[Requirement]:
All lines below containing the string "loosely" are to be copied.
Start of Supplied records
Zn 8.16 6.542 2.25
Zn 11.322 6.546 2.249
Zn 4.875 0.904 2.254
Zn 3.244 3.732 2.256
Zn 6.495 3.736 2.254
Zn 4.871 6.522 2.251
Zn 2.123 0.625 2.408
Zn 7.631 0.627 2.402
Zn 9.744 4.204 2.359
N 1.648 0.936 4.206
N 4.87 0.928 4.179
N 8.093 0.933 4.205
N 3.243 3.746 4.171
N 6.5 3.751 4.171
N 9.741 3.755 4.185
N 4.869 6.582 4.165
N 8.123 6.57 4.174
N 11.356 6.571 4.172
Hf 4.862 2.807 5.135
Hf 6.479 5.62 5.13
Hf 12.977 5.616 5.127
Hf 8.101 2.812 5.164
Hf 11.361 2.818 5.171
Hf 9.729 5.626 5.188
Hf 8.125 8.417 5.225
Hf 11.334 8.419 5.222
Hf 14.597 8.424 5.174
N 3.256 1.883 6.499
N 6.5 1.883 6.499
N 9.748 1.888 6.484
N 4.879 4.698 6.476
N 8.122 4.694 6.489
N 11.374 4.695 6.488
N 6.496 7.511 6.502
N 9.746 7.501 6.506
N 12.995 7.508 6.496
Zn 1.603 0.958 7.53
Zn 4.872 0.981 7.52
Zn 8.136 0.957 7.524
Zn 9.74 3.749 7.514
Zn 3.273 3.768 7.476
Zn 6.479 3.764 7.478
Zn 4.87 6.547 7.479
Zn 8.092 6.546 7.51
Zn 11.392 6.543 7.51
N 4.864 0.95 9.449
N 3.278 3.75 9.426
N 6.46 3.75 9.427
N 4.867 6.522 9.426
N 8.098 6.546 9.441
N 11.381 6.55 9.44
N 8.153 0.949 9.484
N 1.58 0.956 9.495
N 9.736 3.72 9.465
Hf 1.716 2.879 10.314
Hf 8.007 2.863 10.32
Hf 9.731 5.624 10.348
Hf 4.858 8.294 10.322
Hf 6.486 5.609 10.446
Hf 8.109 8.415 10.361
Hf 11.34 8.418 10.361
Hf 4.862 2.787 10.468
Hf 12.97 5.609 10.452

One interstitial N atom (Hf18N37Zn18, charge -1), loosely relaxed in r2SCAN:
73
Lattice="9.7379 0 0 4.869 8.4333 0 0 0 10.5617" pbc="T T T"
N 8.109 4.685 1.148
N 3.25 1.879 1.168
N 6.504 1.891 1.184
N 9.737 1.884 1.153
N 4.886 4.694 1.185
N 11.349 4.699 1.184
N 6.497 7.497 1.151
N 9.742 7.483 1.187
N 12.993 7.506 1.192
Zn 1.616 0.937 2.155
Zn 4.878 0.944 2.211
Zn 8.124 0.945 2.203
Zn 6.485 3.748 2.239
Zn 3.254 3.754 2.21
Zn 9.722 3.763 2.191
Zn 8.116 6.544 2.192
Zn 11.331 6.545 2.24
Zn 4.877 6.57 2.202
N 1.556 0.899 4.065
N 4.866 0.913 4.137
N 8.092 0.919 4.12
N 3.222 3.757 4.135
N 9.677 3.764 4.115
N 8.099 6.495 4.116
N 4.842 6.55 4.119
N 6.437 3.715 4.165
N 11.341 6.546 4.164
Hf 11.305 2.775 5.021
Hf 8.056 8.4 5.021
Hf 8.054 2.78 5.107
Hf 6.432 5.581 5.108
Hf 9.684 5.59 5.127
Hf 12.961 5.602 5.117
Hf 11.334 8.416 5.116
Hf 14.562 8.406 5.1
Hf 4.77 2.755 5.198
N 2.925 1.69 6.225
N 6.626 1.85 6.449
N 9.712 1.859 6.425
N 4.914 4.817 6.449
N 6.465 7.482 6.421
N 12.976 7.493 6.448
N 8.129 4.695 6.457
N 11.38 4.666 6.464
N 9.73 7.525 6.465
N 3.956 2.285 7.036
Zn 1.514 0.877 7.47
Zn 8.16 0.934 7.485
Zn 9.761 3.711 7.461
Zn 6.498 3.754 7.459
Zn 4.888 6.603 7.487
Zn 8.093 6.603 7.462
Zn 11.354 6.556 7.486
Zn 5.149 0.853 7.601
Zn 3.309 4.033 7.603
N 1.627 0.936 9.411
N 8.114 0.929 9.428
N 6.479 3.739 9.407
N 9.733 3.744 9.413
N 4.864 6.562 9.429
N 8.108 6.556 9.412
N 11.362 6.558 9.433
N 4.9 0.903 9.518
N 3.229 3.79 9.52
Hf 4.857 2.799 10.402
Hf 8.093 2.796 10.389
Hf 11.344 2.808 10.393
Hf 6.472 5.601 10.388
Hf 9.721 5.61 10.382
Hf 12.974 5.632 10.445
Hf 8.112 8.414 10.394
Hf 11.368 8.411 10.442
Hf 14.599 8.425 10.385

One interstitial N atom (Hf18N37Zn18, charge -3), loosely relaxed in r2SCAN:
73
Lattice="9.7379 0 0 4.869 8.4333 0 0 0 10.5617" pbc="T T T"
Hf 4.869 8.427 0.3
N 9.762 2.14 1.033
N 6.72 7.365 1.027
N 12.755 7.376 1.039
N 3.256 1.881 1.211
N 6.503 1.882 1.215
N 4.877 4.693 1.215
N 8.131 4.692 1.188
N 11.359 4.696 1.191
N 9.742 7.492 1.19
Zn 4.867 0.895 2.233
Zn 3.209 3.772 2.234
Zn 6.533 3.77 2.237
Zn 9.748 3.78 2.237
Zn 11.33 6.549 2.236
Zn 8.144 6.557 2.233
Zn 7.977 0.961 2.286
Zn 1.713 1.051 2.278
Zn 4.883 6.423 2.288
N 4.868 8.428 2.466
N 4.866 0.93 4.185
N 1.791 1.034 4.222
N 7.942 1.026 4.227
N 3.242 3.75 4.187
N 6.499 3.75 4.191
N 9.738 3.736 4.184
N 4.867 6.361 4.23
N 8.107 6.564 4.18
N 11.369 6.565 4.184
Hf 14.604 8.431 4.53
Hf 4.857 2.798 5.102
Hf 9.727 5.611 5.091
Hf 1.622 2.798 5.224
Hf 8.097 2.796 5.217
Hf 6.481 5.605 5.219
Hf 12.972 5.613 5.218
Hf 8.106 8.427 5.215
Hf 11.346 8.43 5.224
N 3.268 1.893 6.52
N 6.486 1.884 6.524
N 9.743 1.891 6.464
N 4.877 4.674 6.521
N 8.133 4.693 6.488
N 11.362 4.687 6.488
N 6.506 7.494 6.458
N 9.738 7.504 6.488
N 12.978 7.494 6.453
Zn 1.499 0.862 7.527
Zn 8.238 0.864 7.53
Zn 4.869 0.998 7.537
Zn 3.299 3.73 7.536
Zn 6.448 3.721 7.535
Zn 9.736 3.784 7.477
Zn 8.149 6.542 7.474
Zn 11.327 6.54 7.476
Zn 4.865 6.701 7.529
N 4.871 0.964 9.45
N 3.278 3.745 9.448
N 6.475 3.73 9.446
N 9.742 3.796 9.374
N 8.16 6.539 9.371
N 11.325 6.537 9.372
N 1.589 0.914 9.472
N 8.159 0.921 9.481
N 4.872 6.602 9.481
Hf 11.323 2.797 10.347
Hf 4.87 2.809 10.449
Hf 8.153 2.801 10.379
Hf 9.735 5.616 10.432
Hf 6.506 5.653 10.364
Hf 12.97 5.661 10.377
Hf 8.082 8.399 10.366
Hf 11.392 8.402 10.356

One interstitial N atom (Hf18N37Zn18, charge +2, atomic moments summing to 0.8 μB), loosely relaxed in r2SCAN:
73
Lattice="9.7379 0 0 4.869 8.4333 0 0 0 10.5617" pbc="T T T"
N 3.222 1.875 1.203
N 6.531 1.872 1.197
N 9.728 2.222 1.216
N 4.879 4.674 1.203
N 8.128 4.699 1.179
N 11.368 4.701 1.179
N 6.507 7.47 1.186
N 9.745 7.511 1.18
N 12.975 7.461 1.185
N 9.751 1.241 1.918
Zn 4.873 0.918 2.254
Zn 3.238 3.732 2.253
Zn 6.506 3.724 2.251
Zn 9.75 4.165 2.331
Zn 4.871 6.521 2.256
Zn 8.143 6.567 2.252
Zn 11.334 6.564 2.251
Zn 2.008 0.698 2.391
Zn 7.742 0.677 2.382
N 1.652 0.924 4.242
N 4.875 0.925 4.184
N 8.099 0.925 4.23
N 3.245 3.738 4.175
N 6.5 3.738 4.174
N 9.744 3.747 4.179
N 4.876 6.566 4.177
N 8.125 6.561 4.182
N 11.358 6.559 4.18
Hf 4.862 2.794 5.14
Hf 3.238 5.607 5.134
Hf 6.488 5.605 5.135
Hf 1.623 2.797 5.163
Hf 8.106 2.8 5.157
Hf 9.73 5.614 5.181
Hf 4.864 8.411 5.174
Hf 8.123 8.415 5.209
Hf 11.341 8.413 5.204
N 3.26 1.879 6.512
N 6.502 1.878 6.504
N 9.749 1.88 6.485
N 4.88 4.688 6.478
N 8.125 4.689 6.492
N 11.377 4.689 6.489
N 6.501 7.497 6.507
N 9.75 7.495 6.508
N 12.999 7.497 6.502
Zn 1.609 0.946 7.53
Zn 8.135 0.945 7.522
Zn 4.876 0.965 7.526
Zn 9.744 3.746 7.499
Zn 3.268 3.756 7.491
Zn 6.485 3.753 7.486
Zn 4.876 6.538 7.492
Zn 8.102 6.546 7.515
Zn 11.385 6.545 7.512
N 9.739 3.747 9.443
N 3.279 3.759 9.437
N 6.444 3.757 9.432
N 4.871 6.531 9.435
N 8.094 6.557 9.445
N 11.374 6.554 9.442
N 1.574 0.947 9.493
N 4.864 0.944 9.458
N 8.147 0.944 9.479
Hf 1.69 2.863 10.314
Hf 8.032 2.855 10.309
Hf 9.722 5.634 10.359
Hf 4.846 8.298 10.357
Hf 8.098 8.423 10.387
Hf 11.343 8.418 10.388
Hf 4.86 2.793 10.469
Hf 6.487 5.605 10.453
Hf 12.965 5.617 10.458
End of Supplied records
Start of Supplied records
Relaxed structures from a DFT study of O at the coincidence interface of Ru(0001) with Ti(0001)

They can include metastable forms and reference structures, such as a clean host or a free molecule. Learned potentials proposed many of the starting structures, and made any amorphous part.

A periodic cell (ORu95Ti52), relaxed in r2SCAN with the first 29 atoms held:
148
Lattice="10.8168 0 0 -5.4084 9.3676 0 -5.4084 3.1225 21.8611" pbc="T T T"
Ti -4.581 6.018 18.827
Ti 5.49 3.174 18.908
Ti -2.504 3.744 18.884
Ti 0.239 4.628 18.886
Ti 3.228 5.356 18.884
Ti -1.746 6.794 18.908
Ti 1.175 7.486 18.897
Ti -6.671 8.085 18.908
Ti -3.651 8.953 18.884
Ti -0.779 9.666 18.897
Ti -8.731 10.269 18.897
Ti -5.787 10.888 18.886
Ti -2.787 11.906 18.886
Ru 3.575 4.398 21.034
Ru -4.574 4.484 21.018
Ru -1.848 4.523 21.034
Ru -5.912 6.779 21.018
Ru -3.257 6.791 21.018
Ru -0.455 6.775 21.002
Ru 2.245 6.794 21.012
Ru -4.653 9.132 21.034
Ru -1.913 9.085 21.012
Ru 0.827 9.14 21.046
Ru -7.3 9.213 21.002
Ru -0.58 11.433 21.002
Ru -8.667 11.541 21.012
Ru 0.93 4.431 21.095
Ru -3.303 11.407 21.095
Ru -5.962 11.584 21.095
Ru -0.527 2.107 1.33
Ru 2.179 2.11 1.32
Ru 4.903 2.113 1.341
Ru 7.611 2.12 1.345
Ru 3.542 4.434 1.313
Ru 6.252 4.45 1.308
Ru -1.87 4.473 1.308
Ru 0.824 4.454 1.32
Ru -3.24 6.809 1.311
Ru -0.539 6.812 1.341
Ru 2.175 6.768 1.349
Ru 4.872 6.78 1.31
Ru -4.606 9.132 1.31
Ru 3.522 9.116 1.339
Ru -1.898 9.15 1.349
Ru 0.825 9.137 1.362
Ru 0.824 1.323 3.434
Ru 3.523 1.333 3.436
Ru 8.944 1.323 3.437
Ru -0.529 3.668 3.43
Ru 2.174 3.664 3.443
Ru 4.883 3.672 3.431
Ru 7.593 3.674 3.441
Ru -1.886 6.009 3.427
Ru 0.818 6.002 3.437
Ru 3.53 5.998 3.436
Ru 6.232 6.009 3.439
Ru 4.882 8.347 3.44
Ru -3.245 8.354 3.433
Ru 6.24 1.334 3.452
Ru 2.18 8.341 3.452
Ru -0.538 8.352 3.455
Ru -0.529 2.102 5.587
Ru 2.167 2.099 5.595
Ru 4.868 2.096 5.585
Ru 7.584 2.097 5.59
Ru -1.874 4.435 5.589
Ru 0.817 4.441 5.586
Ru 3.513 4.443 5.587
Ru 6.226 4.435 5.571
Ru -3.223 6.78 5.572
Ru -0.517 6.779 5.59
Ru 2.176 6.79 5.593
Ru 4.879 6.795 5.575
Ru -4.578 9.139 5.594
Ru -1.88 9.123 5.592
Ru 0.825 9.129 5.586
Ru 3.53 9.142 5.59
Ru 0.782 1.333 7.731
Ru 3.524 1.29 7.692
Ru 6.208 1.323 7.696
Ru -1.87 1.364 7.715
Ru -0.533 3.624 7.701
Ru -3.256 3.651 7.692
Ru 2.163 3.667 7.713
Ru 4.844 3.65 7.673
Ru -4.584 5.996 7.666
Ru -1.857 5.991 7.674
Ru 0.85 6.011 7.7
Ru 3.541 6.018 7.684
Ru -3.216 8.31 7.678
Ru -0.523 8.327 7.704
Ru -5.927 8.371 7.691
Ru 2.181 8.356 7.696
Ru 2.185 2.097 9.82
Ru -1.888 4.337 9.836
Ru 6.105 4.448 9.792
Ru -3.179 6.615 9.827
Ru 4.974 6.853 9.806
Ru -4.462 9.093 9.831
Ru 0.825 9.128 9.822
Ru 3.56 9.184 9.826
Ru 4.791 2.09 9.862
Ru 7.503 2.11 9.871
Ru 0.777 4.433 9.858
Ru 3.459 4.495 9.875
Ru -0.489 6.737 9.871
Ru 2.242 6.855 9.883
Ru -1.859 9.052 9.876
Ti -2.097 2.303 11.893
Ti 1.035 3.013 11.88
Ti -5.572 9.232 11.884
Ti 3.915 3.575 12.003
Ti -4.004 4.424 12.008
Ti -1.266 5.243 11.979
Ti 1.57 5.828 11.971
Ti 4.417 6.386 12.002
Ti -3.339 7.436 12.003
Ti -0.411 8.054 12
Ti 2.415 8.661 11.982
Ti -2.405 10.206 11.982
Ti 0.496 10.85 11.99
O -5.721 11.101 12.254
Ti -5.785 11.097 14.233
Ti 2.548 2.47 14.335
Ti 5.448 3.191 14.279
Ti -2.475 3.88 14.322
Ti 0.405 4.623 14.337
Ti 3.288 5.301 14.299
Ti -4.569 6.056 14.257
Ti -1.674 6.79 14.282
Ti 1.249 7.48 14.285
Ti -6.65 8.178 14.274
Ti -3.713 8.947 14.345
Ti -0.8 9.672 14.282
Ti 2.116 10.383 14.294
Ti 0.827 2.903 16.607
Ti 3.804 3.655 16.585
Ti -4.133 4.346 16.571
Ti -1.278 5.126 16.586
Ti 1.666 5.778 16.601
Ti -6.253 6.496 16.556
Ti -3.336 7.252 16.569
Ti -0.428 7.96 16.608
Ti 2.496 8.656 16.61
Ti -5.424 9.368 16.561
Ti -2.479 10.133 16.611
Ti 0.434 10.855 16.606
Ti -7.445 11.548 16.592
End of Supplied records
[Response for this exercise]:
One interstitial N atom (Hf18N37Zn18, charge -1), loosely relaxed in r2SCAN:
One interstitial N atom (Hf18N37Zn18, charge -3), loosely relaxed in r2SCAN:
One interstitial N atom (Hf18N37Zn18, charge +2, atomic moments summing to 0.8 μB), loosely relaxed in r2SCAN:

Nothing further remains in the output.